### TASK REQUIREMENTS
Pull every line that includes the word "lithium" from the data.

### DATA SHOWN
++++++++++

1. HfZr2S6 in R-3: r2SCAN+rVV10 calculated energy gap 1.35 eV
2. ScInLa2Se6 in Pm: r2SCAN meta-GGA calculated energy gap 1.17 eV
Simulation summary

monoclinic Cu$_2$GeS$_3$, element: Li by r²SCAN+rVV10 → average binding energy per Li atom in the voids 1.32 eV, average Li intercalation voltage 1.32 V, volume expansion upon Li insertion 14.3 %, lithium atoms accommodated per host formula unit 1, energy above competing phases after full Li insertion 93 meV atom⁻¹
Ba2VO4 [P21/c], element: Li by r²SCANh → average binding energy per Li atom in the voids 0.31 eV, average Li intercalation voltage 0.31 V, volume expansion upon Li insertion 1.7 %, lithium atoms accommodated per host formula unit 1, calculated electronic band gap with the voids filled by Li atoms 2.03 eV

{"formula": "Mo3S3Se2Te", "sg": "Cm", "case": "-0.75% biaxial strain in the (001) plane", "xc": "r2SCAN+D3(BJ)", "wavenumber of the lowest-lying optical phonon at the Brillouin zone centre (negative if imaginary) [cm^-1]": 98.57}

With r2SCAN+U, we obtain for SrFeF$_4$ in I4/mcm, tetragonal a magnetization M of 0.0 μB per atom.

With r2SCAN+U+rVV10, we obtain for Fe$_2$(NH$_3$)$_{10}$OCl$_4$·8NH$_3$ in P$\bar{1}$, triclinic a magnetization M of 0.0 μB per atom.

With r2SCAN+U, we obtain for SrCuF4 in Cmc21 a magnetization M of 0.0 μB per atom.

With DFT (r2SCAN), we obtain for Fe$_2$Pd$_4$Au$_3$ in C2/m, monoclinic a magnetization M of 0.8 μB per atom.

With r2SCAN+U, we obtain for V4OF11 in P1 a magnetization M of 0.4 μB per atom.

With r2SCAN+rVV10, we obtain for K₂PbNpSe₄ in P2/m a magnetization M of 0.0 μB per atom.

With DFT (r2SCAN), we obtain for Ca$_2$NiH$_6$ in Fm$\bar{3}$m, cubic a magnetization M of 0.0 μB per atom.

Calculations on U3Ni4P4 in Immm with DFT (r2SCAN) yield a magnetization M of 0.0 μB per atom.

With DFT (r2SCAN), we obtain for CrMn$_2$Fe$_6$ in C2/m, monoclinic a magnetization M of 2.1 μB per atom.

With DFT (r2SCAN), we obtain for Rb$_4$OsO$_4$ in C2/m, monoclinic a magnetization M of 0.0 μB per atom.

Calculations on Fr$_2$PdF$_5$ in P4/mmm, tetragonal with DFT (r2SCAN) yield a magnetization M of 0.0 μB per atom.

Calculations on SrCu(TeO$_3$)$_2$ in C2/c, monoclinic with DFT (r2SCAN) yield a magnetization M of 0.0 μB per atom.

With r2SCAN+rVV10, we obtain for Rb4HgPu3S8 in R-3m a magnetization M of 0.9 μB per atom.

Calculations on NiV$_2$Se$_4$ in P$\bar{3}$m1, trigonal with r2SCAN+rVV10 yield a magnetization M of 0.0 μB per atom.

Calculations on Ce$_2$S$_5$ in P4$_2$/nmc, tetragonal with DFT (r2SCAN) yield a magnetization M of 0.0 μB per atom.

With DFT (r2SCAN), we obtain for ZrTi$_2$Se$_4$ in C2/m, monoclinic a magnetization M of 0.3 μB per atom.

formula, symmetry, theory, remark, ω_max(Γ) [1/cm]
Pb3CdSeTe3, Amm2, PBEsol, without LO-TO splitting, 128
TiFe2Al5, I4/mmm, EAM (force field), without LO-TO splitting, 295
Ga2BP3, P3m1, PET-OMat-S (machine-learned potential), without LO-TO splitting, 711
LaZnSi, I-4m2, PBEsol, without LO-TO splitting, 400
BeCdSn2As4, I-4, PET-OMat-S+D3(BJ) (machine-learned potential), without LO-TO splitting, 503
Pb4SnS5, C2/m, PET-OMAD-S (machine-learned potential), without LO-TO splitting, 209
W4Cr5, I4/mmm, PBEsol, without LO-TO splitting, 349
MgZn2S2Te, Imm2, PET-OMat-S (machine-learned potential), without LO-TO splitting, 334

++++++++++

### REPLY TO THE EXERCISE
monoclinic Cu$_2$GeS$_3$, element: Li by r²SCAN+rVV10 → average binding energy per Li atom in the voids 1.32 eV, average Li intercalation voltage 1.32 V, volume expansion upon Li insertion 14.3 %, lithium atoms accommodated per host formula unit 1, energy above competing phases after full Li insertion 93 meV atom⁻¹
Ba2VO4 [P21/c], element: Li by r²SCANh → average binding energy per Li atom in the voids 0.31 eV, average Li intercalation voltage 0.31 V, volume expansion upon Li insertion 1.7 %, lithium atoms accommodated per host formula unit 1, calculated electronic band gap with the voids filled by Li atoms 2.03 eV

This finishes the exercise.